**Work instructions:** Examine each line of the data. Copy the line if it includes the word "defect".

**Data listing:**
-.-.-

Wherever a method is named below, the value is a machine-learned estimate of what it would give, not a calculation or measurement. Some random noise has been added.

Our ML-estimated HSE06 estimate of the pair binding strength (energy by which the neutral pair lies below its separate neutral constituents) for substitutional Li on the W site directly beside Al on the W sublattice in bulk 2H-WS2 is 1.0 eV.
Next is the Al_Ca substitutional defect and the Zn-on-Ca substitution side by side in fluorite CaF2, where ML-estimated HSE06 puts the pair binding energy (energy of the isolated neutral defects minus that of the neutral pair) at 1.3 eV.
The ML-estimated HSE06 value of the defect binding energy (pair and separate parts all uncharged, positive means bound) for a pair of adjacent defects in bulk 2H-WS2 comprising Zr occupying one W site and substitutional Be on the W site is 0.8 eV.
For a system consisting of Bi on the As sublattice with an interstitial Cl atom as its nearest neighbour in GaAs (F-43m), the ML-estimated HSE06 neutral-pair binding energy is 0.2 eV.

-.-.-

**Solution to this problem:**
Next is the Al_Ca substitutional defect and the Zn-on-Ca substitution side by side in fluorite CaF2, where ML-estimated HSE06 puts the pair binding energy (energy of the isolated neutral defects minus that of the neutral pair) at 1.3 eV.
The ML-estimated HSE06 value of the defect binding energy (pair and separate parts all uncharged, positive means bound) for a pair of adjacent defects in bulk 2H-WS2 comprising Zr occupying one W site and substitutional Be on the W site is 0.8 eV.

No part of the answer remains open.